Action item | Copy the first line of the material below and every later line through the line containing "Q: What does r²SCAN+rVV10 give for RbTlCaCl4", without any other output.

Data for this exercise |
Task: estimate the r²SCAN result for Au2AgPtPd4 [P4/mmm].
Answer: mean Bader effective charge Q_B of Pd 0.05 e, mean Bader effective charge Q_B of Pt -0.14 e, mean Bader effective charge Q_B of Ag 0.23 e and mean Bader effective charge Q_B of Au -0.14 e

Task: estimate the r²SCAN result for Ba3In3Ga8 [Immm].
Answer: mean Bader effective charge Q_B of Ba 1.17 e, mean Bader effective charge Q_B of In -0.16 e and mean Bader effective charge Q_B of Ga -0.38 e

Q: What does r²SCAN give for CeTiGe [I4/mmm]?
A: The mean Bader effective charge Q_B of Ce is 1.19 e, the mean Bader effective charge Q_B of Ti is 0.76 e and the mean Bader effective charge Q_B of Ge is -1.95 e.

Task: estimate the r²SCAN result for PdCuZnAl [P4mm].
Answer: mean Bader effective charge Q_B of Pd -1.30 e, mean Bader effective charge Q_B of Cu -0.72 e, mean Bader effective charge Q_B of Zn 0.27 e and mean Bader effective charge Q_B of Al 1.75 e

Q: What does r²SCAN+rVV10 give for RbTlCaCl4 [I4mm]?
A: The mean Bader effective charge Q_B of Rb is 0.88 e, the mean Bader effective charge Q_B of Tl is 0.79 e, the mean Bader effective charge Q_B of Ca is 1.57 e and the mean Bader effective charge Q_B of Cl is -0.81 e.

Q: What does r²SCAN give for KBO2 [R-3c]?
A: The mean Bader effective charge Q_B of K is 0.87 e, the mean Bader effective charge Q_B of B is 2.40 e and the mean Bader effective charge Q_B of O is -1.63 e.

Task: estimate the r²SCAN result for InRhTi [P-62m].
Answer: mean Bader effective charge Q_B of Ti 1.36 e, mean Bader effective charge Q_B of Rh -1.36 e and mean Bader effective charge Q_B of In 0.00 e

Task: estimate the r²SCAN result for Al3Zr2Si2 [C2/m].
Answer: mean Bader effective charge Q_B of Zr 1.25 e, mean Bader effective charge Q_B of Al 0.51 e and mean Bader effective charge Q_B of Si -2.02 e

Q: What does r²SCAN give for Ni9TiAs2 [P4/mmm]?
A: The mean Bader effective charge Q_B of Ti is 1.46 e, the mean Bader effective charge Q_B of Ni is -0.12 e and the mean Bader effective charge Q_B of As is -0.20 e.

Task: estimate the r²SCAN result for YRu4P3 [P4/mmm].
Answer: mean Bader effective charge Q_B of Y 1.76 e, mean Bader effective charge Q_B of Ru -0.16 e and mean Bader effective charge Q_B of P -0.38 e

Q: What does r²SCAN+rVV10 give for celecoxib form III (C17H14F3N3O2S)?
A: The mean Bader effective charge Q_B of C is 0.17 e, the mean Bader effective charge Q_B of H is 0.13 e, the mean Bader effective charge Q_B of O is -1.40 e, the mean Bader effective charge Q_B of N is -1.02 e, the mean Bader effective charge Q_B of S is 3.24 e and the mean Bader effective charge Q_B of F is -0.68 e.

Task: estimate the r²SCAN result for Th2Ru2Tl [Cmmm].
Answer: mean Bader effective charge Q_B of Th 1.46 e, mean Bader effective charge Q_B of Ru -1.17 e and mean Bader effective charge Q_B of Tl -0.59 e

Result |
Task: estimate the r²SCAN result for Au2AgPtPd4 [P4/mmm].
Answer: mean Bader effective charge Q_B of Pd 0.05 e, mean Bader effective charge Q_B of Pt -0.14 e, mean Bader effective charge Q_B of Ag 0.23 e and mean Bader effective charge Q_B of Au -0.14 e

Task: estimate the r²SCAN result for Ba3In3Ga8 [Immm].
Answer: mean Bader effective charge Q_B of Ba 1.17 e, mean Bader effective charge Q_B of In -0.16 e and mean Bader effective charge Q_B of Ga -0.38 e

Q: What does r²SCAN give for CeTiGe [I4/mmm]?
A: The mean Bader effective charge Q_B of Ce is 1.19 e, the mean Bader effective charge Q_B of Ti is 0.76 e and the mean Bader effective charge Q_B of Ge is -1.95 e.

Task: estimate the r²SCAN result for PdCuZnAl [P4mm].
Answer: mean Bader effective charge Q_B of Pd -1.30 e, mean Bader effective charge Q_B of Cu -0.72 e, mean Bader effective charge Q_B of Zn 0.27 e and mean Bader effective charge Q_B of Al 1.75 e

Q: What does r²SCAN+rVV10 give for RbTlCaCl4 [I4mm]?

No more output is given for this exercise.